* WORK INSTRUCTION
Reproduce exactly the lines below from the one containing "hydroxylated monoclinic ZrO2(-111), with" through the one containing "a-Al2O3 with an", including both, and nothing else.

* PROVIDED MATERIAL
______

bare W(110), TaCl5 adsorbed, 1.13 nm² cell by transition-state theory on r2SCAN+rVV10 -> Ea(molecular desorption, 250 °C) in the Arrhenius rate law 4.46 eV, log10 of the desorption prefactor of the molecularly adsorbed species in s⁻¹ at 250 °C 17.6, log10 of the molecular desorption rate constant in s⁻¹ at 150 °C -35.5, log10 of the molecular desorption rate constant in s⁻¹ at 250 °C -25.4, log10 of the molecular desorption rate constant in s⁻¹ at 350 °C -18.5, log10 of the molecular desorption rate constant in s⁻¹ at 450 °C -13.5
a-HfO2 with an OH site density of 6.7 sites/nm², WCl5 adsorbed, in-plane cell area 1.19 nm² by transition-state theory on rev-vdW-DF2//r2SCAN+rVV10 (remark: not checked against measurements; includes a rearrangement of the surface; one patch of a glass that a learned potential made) -> Ea(molecular desorption, 250 °C) in the Arrhenius rate law 2.47 eV, log10 of the molecular desorption rate constant in s⁻¹ at 150 °C -11.3, log10 of the molecular desorption rate constant in s⁻¹ at 250 °C -5.7, log10 of the molecular desorption rate constant in s⁻¹ at 350 °C -1.9, log10 of the molecular desorption rate constant in s⁻¹ at 450 °C 0.9
amorphous Ta2O5 with 4.7 OH per nm², carrying the product of Mo(CO)6 → Mo(CO)5* + CO, H2 adsorbed, 1.27 nm² cell by transition-state theory on HSE06-D3(BJ)//r2SCAN+rVV10 (remark: not checked against measurements; one patch of a glass that a learned potential made; the slab has a lower form) -> Ea(molecular desorption, 250 °C) in the Arrhenius rate law 0.05 eV, log10 of the molecular desorption rate constant in s⁻¹ at 150 °C 12.0, log10 of the molecular desorption rate constant in s⁻¹ at 250 °C 12.2, log10 of the molecular desorption rate constant in s⁻¹ at 350 °C 12.2, log10 of the molecular desorption rate constant in s⁻¹ at 450 °C 12.3
clean (0001) surface of ruthenium, tetrakis(dimethylamido)hafnium adsorbed on a full inhibitor layer of pivalic acid (bound by tBuCOOH → C5H9O2* + ½ H2; 3.8 per nm²), less one molecule per cell,, in-plane cell area 1.57 nm² by transition-state theory on optB88-vdW//r2SCAN+rVV10 (remark: not checked against measurements; with estimated vibrations) -> Ea(molecular desorption, 250 °C) in the Arrhenius rate law 1.16 eV, log10 of the molecular desorption rate constant in s⁻¹ at 150 °C 5.3, log10 of the molecular desorption rate constant in s⁻¹ at 250 °C 8.0, log10 of the molecular desorption rate constant in s⁻¹ at 350 °C 9.7
clean (110) surface of molybdenum, MoCl5 adsorbed on a full inhibitor layer of bis(dimethylamino)dimethylsilane (bound by SiMe2(NMe2)2 → SiC6H17N2* + ½ H2; 2.0 per nm²), in-plane cell area 1.54 nm² by transition-state theory on rev-vdW-DF2//r2SCAN+rVV10 (remark: not checked against measurements; the adsorbed precursor is ionized, so this holds only at about one per cell; with estimated vibrations) -> Ea(molecular desorption, 400 °C) in the Arrhenius rate law 2.09 eV, log10 of the molecular desorption rate constant in s⁻¹ at 250 °C -3.3, log10 of the molecular desorption rate constant in s⁻¹ at 400 °C 1.2, log10 of the molecular desorption rate constant in s⁻¹ at 550 °C 4.0
beta-Si3N4 (0001) with 6.0 OH and 6.0 NH groups per nm², bis(cyclopentadienyl)ruthenium adsorbed, in-plane cell area 1.50 nm² by transition-state theory on rev-vdW-DF2//r2SCAN+rVV10 (remark: not checked against measurements; the slab has a lower form) -> Ea(molecular desorption, 250 °C) in the Arrhenius rate law 0.42 eV, log10 of the molecular desorption rate constant in s⁻¹ at 150 °C 11.7, log10 of the molecular desorption rate constant in s⁻¹ at 250 °C 12.6
amorphous SiO2 with a methylated surface, used as a model of SiOCH, having 2.8 Si-CH3 and 1.4 OH per square nanometer, WF6 adsorbed, in-plane cell area 1.45 nm² by transition-state theory on ωB97M-V//r2SCAN+rVV10 (remark: not checked against measurements; one patch of a glass that a learned potential made; the slab may have a lower form) -> Ea(molecular desorption, 250 °C) in the Arrhenius rate law 0.38 eV, log10 of the molecular desorption rate constant in s⁻¹ at 150 °C 11.0, log10 of the molecular desorption rate constant in s⁻¹ at 250 °C 11.9, log10 of the molecular desorption rate constant in s⁻¹ at 350 °C 12.5, log10 of the molecular desorption rate constant in s⁻¹ at 450 °C 12.9
a-MoO3 with 4.1 OH/nm² (Mo native oxide model), MoCl5 adsorbed, in-plane cell area 1.46 nm² by transition-state theory on rev-vdW-DF2//r2SCAN+rVV10 (remark: not checked against measurements; one patch of a glass that a learned potential made) -> Ea(molecular desorption, 250 °C) in the Arrhenius rate law 0.91 eV, log10 of the molecular desorption rate constant in s⁻¹ at 150 °C 6.6, log10 of the molecular desorption rate constant in s⁻¹ at 250 °C 8.7, log10 of the molecular desorption rate constant in s⁻¹ at 350 °C 10.1, log10 of the molecular desorption rate constant in s⁻¹ at 450 °C 11.1
bare (100) face of TiN, MoO2Cl2 adsorbed on a full inhibitor layer of butyltrihydroxysilane (bound by Si(nBu)(OH)3 → SiC4H11O3* + ½ H2; 5.6 per nm²), less one molecule per cell,, in-plane cell area 1.78 nm² by transition-state theory on r2SCAN+rVV10 (remark: not checked against measurements; it binds more strongly between the inhibitors; with estimated vibrations) -> Ea(molecular desorption, 400 °C) in the Arrhenius rate law 1.11 eV, log10 of the desorption prefactor of the molecularly adsorbed species in s⁻¹ at 400 °C 19.1, log10 of the molecular desorption rate constant in s⁻¹ at 250 °C 8.4, log10 of the molecular desorption rate constant in s⁻¹ at 400 °C 10.8, log10 of the molecular desorption rate constant in s⁻¹ at 550 °C 12.3
a-InGaZnO4 with an OH site density of 6.9 sites/nm², tetrakis(dimethylamido)hafnium adsorbed on a full inhibitor layer of aniline (bound by aniline + OH* → C6H6N* + H2O; 4.3 per nm²), in-plane cell area 1.16 nm² by transition-state theory on HSE06-D3(BJ)//r2SCAN+rVV10 (remark: not checked against measurements; one patch of a glass that a learned potential made; the slab has a lower form; with estimated vibrations) -> Ea(molecular desorption, 250 °C) in the Arrhenius rate law 0.75 eV, log10 of the molecular desorption rate constant in s⁻¹ at 150 °C 10.2, log10 of the molecular desorption rate constant in s⁻¹ at 250 °C 11.9, log10 of the molecular desorption rate constant in s⁻¹ at 350 °C 13.0
OH-terminated a-WO3 (4.1 OH/nm²) as a model for tungsten native oxide, HfI4 adsorbed, in-plane cell area 1.46 nm² by transition-state theory on rev-vdW-DF2//r2SCAN+rVV10 (remark: not checked against measurements; one patch of a glass that a learned potential made) -> Ea(molecular desorption, 250 °C) in the Arrhenius rate law 0.96 eV, log10 of the molecular desorption rate constant in s⁻¹ at 150 °C 6.3, log10 of the molecular desorption rate constant in s⁻¹ at 250 °C 8.5, log10 of the molecular desorption rate constant in s⁻¹ at 350 °C 10.0, log10 of the molecular desorption rate constant in s⁻¹ at 450 °C 11.0
buckled-dimer p(2×2) phase of the clean (100) face of silicon, AsH3 adsorbed, in-plane cell area 1.18 nm² by transition-state theory on optB88-vdW//r2SCAN+rVV10 (remark: not checked against measurements) -> Ea(molecular desorption, 250 °C) in the Arrhenius rate law 0.75 eV, log10 of the molecular desorption rate constant in s⁻¹ at 150 °C 6.5, log10 of the molecular desorption rate constant in s⁻¹ at 250 °C 8.2, log10 of the molecular desorption rate constant in s⁻¹ at 350 °C 9.4, log10 of the molecular desorption rate constant in s⁻¹ at 450 °C 10.2
hydroxylated monoclinic ZrO2(-111), with 4.5 bridging OH per nm², Mo(C6H6)2 adsorbed, 1.33 nm² cell by transition-state theory on optB88-vdW//r2SCAN+rVV10 (remark: not checked against measurements; a structure isn't fully relaxed) -> Ea(molecular desorption, 250 °C) in the Arrhenius rate law 0.83 eV, log10 of the molecular desorption rate constant in s⁻¹ at 150 °C 6.5, log10 of the molecular desorption rate constant in s⁻¹ at 250 °C 8.4, log10 of the molecular desorption rate constant in s⁻¹ at 350 °C 9.7, log10 of the molecular desorption rate constant in s⁻¹ at 450 °C 10.6
a-Al2O3 with an OH site density of 7.2 sites/nm², bis(tert-butylimido)bis(dimethylamido)molybdenum adsorbed on a full inhibitor layer of acetylacetone (enol) (bound by Hacac + OH* → C5H7O2* + H2O; 3.6 per nm²), less one molecule per cell,, in-plane cell area 1.11 nm² by transition-state theory on ωB97M-V//r2SCAN+rVV10 (remark: not checked against measurements; crowded by its periodic images; one patch of a glass that a learned potential made; the slab has a lower form; with estimated vibrations) -> Ea(molecular desorption, 250 °C) in the Arrhenius rate law 1.13 eV, log10 of the molecular desorption rate constant in s⁻¹ at 150 °C 6.2, log10 of the molecular desorption rate constant in s⁻¹ at 250 °C 8.8, log10 of the molecular desorption rate constant in s⁻¹ at 350 °C 10.5
a-TiO2 with an OH site density of 4.1 sites/nm², trimethoxy(propyl)silane adsorbed, in-plane cell area 1.46 nm² by transition-state theory on HSE06-D3(BJ)//r2SCAN+rVV10 (remark: not checked against measurements; one patch of a glass that a learned potential made) -> Ea(molecular desorption, 250 °C) in the Arrhenius rate law 1.38 eV, log10 of the molecular desorption rate constant in s⁻¹ at 150 °C 4.0, log10 of the molecular desorption rate constant in s⁻¹ at 250 °C 7.2, log10 of the molecular desorption rate constant in s⁻¹ at 350 °C 9.3, log10 of the molecular desorption rate constant in s⁻¹ at 450 °C 10.8
clean (111) surface of platinum, tricarbonyl(trimethylenemethane)ruthenium adsorbed on a full inhibitor layer of trimethoxy(propyl)silane (bound by Si(nPr)(OMe)3 → SiC6H15O3* + ½ H2; 1.8 per nm²), less one molecule per cell,, in-plane cell area 1.67 nm² by transition-state theory on r2SCAN+rVV10 (remark: not checked against measurements; with estimated vibrations) -> Ea(molecular desorption, 250 °C) in the Arrhenius rate law 3.73 eV, log10 of the desorption prefactor of the molecularly adsorbed species in s⁻¹ at 250 °C 18.9, log10 of the molecular desorption rate constant in s⁻¹ at 150 °C -25.5, log10 of the molecular desorption rate constant in s⁻¹ at 250 °C -17.0, log10 of the molecular desorption rate constant in s⁻¹ at 350 °C -11.3
pristine C54-TiSi2(001), tetrakis(dimethylamido)hafnium adsorbed on a full inhibitor layer of butanal (bound by butanal → C4H7O* + H*; 3.8 per nm²), in-plane cell area 1.57 nm² by transition-state theory on optB88-vdW//r2SCAN+rVV10 (remark: not checked against measurements; the inhibitors move aside, over an unknown barrier; the slab has a lower form; with estimated vibrations) -> Ea(molecular desorption, 250 °C) in the Arrhenius rate law 1.18 eV, log10 of the molecular desorption rate constant in s⁻¹ at 150 °C 5.0, log10 of the molecular desorption rate constant in s⁻¹ at 250 °C 7.7, log10 of the molecular desorption rate constant in s⁻¹ at 350 °C 9.5
bare Cu(111), MoCl5 adsorbed on a full inhibitor layer of pyridine (bound by pyridine → C5H4N* + ½ H2; 4.7 per nm²), less one molecule per cell,, 1.48 nm² cell by transition-state theory on optB88-vdW//r2SCAN+rVV10 (remark: not checked against measurements; with estimated vibrations) -> Ea(molecular desorption, 400 °C) in the Arrhenius rate law 2.83 eV, log10 of the molecular desorption rate constant in s⁻¹ at 250 °C -9.6, log10 of the molecular desorption rate constant in s⁻¹ at 400 °C -3.5, log10 of the molecular desorption rate constant in s⁻¹ at 550 °C 0.4
bare Co(0001), MoF6 adsorbed, 0.84 nm² cell by transition-state theory on optB88-vdW//r2SCAN+rVV10 (remark: not checked against measurements) -> Ea(molecular desorption, 250 °C) in the Arrhenius rate law 1.34 eV, log10 of the molecular desorption rate constant in s⁻¹ at 150 °C -0.4, log10 of the molecular desorption rate constant in s⁻¹ at 250 °C 2.7, log10 of the molecular desorption rate constant in s⁻¹ at 350 °C 4.8, log10 of the molecular desorption rate constant in s⁻¹ at 450 °C 6.2
bare WC(0001), ending in W, (dimethylamino)trimethylsilane adsorbed, in-plane cell area 0.88 nm² by transition-state theory on r2SCAN+rVV10 (remark: not checked against measurements; a lower, reacted state exists) -> Ea(molecular desorption, 250 °C) in the Arrhenius rate law 1.26 eV, log10 of the desorption prefactor of the molecularly adsorbed species in s⁻¹ at 250 °C 19.2, log10 of the molecular desorption rate constant in s⁻¹ at 150 °C 4.2, log10 of the molecular desorption rate constant in s⁻¹ at 250 °C 7.1, log10 of the molecular desorption rate constant in s⁻¹ at 350 °C 9.0, log10 of the molecular desorption rate constant in s⁻¹ at 450 °C 10.4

______

* RESPONSE
hydroxylated monoclinic ZrO2(-111), with 4.5 bridging OH per nm², Mo(C6H6)2 adsorbed, 1.33 nm² cell by transition-state theory on optB88-vdW//r2SCAN+rVV10 (remark: not checked against measurements; a structure isn't fully relaxed) -> Ea(molecular desorption, 250 °C) in the Arrhenius rate law 0.83 eV, log10 of the molecular desorption rate constant in s⁻¹ at 150 °C 6.5, log10 of the molecular desorption rate constant in s⁻¹ at 250 °C 8.4, log10 of the molecular desorption rate constant in s⁻¹ at 350 °C 9.7, log10 of the molecular desorption rate constant in s⁻¹ at 450 °C 10.6
a-Al2O3 with an OH site density of 7.2 sites/nm², bis(tert-butylimido)bis(dimethylamido)molybdenum adsorbed on a full inhibitor layer of acetylacetone (enol) (bound by Hacac + OH* → C5H7O2* + H2O; 3.6 per nm²), less one molecule per cell,, in-plane cell area 1.11 nm² by transition-state theory on ωB97M-V//r2SCAN+rVV10 (remark: not checked against measurements; crowded by its periodic images; one patch of a glass that a learned potential made; the slab has a lower form; with estimated vibrations) -> Ea(molecular desorption, 250 °C) in the Arrhenius rate law 1.13 eV, log10 of the molecular desorption rate constant in s⁻¹ at 150 °C 6.2, log10 of the molecular desorption rate constant in s⁻¹ at 250 °C 8.8, log10 of the molecular desorption rate constant in s⁻¹ at 350 °C 10.5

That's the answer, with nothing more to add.